* _WORK TO COMPLETE_
Would you write out, exactly as they stand, all lines from the one containing "Si-Si scission by" through the end of the listing below, and only those?

* _SUPPLIED ENTRIES_
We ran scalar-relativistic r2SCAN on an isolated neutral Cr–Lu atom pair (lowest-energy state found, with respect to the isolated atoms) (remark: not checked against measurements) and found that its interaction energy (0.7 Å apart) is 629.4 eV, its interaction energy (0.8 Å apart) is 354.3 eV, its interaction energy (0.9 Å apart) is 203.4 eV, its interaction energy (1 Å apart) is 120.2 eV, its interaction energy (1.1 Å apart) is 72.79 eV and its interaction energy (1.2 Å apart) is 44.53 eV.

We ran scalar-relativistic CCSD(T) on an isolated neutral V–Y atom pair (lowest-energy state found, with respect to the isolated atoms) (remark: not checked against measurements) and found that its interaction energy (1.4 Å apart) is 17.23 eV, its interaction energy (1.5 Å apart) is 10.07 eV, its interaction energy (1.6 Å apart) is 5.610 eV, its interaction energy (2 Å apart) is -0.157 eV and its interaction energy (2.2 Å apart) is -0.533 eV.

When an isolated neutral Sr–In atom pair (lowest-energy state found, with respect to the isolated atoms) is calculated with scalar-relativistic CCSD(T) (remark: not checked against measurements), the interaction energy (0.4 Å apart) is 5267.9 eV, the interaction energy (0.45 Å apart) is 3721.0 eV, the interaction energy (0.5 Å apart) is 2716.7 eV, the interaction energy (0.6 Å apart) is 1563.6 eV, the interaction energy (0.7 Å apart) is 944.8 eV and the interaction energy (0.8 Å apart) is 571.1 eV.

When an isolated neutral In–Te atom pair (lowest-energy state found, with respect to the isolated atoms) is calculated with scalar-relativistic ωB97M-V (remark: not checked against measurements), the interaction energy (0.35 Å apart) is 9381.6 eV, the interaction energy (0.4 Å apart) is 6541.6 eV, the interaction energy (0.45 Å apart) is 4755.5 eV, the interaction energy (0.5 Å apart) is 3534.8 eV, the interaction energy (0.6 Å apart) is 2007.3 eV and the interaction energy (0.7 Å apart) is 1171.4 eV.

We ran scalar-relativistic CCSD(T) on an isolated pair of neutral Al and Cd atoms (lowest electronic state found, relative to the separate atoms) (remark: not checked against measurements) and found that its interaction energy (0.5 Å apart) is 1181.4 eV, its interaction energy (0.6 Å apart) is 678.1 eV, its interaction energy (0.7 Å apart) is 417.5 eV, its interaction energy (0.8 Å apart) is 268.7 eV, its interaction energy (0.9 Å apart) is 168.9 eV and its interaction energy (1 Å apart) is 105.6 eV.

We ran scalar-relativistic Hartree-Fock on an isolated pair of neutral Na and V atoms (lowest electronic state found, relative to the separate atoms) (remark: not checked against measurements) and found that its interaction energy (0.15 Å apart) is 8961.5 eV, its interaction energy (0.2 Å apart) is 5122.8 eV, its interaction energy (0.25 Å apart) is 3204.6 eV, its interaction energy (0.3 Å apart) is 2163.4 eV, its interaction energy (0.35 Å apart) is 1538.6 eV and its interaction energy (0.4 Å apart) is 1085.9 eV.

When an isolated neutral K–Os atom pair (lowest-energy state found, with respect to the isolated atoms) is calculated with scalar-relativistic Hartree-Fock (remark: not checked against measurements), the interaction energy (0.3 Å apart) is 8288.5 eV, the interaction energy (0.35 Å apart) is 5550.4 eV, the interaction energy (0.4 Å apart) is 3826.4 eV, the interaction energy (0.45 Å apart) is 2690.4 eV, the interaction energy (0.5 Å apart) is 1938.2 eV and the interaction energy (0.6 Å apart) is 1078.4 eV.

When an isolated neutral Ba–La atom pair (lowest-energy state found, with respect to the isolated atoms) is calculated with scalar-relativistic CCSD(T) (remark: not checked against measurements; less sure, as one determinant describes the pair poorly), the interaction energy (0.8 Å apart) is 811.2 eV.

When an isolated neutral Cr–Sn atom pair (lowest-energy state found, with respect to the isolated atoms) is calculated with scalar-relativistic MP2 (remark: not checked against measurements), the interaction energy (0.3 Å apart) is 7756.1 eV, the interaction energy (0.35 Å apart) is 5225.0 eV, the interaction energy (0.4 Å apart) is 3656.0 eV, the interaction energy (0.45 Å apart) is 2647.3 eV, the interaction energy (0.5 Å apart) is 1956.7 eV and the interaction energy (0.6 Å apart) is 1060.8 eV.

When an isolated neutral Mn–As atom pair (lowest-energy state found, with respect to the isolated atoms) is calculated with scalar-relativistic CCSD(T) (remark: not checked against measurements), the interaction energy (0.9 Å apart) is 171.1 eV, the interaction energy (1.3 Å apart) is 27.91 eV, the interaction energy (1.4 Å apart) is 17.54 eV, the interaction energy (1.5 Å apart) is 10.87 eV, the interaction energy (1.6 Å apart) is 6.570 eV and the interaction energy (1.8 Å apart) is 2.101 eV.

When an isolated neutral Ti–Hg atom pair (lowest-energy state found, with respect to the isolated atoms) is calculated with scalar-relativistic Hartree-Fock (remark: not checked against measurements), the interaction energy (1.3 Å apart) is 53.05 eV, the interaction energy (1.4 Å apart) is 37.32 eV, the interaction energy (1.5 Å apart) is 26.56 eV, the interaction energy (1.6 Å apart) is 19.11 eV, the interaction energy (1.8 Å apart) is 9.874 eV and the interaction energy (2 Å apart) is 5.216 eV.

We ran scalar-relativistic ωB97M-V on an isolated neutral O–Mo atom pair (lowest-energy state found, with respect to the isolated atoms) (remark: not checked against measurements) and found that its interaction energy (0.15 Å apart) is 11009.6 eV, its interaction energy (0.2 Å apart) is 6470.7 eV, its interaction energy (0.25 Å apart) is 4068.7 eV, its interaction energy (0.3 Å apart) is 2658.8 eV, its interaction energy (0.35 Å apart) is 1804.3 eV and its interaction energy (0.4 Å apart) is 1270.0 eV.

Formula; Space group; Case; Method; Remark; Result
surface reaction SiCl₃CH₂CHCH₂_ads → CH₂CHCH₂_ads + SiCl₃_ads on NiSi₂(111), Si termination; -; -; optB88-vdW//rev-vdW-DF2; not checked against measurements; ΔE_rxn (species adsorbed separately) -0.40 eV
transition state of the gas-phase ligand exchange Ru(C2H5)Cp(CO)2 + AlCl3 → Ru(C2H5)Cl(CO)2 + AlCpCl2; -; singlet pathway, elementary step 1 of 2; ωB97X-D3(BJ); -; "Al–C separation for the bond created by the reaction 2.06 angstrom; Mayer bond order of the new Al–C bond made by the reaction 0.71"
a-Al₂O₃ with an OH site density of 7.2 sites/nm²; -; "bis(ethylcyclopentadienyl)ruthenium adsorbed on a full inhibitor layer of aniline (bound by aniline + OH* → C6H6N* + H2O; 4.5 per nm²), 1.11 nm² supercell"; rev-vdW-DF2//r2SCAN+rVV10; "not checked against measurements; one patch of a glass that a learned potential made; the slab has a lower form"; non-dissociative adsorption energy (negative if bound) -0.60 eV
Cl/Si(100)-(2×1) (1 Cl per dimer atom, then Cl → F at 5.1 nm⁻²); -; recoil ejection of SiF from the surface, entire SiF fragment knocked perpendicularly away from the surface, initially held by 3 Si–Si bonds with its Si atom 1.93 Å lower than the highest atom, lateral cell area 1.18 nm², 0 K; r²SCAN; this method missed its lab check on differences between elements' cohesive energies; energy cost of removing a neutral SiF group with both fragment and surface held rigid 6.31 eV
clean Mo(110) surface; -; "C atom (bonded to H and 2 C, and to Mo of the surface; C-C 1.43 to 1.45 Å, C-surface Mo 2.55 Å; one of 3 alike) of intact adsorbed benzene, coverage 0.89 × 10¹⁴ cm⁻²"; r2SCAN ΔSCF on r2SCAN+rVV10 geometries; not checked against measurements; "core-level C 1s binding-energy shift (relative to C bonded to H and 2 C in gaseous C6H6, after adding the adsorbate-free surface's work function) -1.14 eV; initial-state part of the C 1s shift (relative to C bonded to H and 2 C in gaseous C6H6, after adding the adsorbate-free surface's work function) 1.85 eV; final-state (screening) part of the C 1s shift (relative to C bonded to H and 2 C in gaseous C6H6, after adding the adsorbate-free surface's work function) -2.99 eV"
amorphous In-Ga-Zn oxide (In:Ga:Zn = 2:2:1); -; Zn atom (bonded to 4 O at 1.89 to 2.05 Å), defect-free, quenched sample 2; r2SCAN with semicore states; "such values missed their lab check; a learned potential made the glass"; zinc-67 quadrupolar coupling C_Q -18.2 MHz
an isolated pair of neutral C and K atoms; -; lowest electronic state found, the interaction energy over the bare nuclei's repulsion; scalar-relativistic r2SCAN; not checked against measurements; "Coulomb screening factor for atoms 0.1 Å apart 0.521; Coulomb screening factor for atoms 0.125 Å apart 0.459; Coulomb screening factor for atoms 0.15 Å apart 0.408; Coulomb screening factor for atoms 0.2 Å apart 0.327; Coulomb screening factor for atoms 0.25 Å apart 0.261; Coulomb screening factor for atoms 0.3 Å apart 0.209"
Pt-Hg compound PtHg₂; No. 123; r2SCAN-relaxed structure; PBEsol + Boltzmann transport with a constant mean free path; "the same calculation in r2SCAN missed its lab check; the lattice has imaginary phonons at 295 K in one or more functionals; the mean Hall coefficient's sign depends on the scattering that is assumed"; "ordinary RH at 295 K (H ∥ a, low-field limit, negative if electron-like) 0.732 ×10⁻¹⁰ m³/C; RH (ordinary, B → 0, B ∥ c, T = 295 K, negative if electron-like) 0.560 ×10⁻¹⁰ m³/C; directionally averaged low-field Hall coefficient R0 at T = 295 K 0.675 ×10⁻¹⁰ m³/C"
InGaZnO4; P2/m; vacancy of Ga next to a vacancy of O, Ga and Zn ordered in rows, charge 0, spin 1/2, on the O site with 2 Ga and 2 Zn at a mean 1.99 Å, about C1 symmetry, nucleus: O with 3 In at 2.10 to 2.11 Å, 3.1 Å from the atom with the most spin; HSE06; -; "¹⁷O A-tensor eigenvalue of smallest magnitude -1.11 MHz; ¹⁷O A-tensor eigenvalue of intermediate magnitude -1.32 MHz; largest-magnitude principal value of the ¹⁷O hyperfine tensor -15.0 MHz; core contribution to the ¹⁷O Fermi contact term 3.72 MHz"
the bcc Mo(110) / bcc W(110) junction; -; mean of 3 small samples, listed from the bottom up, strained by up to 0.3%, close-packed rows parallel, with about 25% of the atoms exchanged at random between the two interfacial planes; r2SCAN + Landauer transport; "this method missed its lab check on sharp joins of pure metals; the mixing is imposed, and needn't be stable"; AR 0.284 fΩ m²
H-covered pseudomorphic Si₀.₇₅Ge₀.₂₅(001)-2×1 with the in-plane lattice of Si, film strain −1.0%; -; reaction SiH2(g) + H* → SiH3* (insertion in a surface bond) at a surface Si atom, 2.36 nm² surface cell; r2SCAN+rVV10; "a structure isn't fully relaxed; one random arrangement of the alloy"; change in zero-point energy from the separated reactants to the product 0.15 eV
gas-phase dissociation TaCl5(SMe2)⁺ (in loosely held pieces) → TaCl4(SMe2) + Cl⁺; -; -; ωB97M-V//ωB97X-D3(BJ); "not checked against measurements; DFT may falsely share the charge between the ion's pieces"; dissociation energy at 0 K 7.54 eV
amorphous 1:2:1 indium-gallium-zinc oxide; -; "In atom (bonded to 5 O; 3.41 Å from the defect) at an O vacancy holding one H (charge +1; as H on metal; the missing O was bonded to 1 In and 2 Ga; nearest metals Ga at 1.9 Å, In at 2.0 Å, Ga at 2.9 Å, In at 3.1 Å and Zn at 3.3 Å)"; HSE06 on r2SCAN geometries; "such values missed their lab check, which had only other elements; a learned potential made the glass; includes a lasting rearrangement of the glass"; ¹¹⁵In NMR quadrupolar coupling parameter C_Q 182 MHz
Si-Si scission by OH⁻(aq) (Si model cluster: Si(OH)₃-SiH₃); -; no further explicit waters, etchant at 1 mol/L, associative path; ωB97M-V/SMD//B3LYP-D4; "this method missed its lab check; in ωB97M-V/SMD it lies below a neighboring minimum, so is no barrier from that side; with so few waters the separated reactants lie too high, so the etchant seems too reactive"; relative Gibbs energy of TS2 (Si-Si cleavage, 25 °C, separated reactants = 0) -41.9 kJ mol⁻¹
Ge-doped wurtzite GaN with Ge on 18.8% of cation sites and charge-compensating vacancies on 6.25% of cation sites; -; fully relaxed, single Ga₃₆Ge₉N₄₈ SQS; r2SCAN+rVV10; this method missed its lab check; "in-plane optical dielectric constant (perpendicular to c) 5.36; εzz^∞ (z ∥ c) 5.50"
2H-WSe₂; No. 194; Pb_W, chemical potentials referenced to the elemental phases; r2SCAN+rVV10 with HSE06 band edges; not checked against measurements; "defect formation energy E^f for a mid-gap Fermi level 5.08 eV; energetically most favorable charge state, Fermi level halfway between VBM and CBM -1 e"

* _RESPONSE_
Si-Si scission by OH⁻(aq) (Si model cluster: Si(OH)₃-SiH₃); -; no further explicit waters, etchant at 1 mol/L, associative path; ωB97M-V/SMD//B3LYP-D4; "this method missed its lab check; in ωB97M-V/SMD it lies below a neighboring minimum, so is no barrier from that side; with so few waters the separated reactants lie too high, so the etchant seems too reactive"; relative Gibbs energy of TS2 (Si-Si cleavage, 25 °C, separated reactants = 0) -41.9 kJ mol⁻¹
Ge-doped wurtzite GaN with Ge on 18.8% of cation sites and charge-compensating vacancies on 6.25% of cation sites; -; fully relaxed, single Ga₃₆Ge₉N₄₈ SQS; r2SCAN+rVV10; this method missed its lab check; "in-plane optical dielectric constant (perpendicular to c) 5.36; εzz^∞ (z ∥ c) 5.50"
2H-WSe₂; No. 194; Pb_W, chemical potentials referenced to the elemental phases; r2SCAN+rVV10 with HSE06 band edges; not checked against measurements; "defect formation energy E^f for a mid-gap Fermi level 5.08 eV; energetically most favorable charge state, Fermi level halfway between VBM and CBM -1 e"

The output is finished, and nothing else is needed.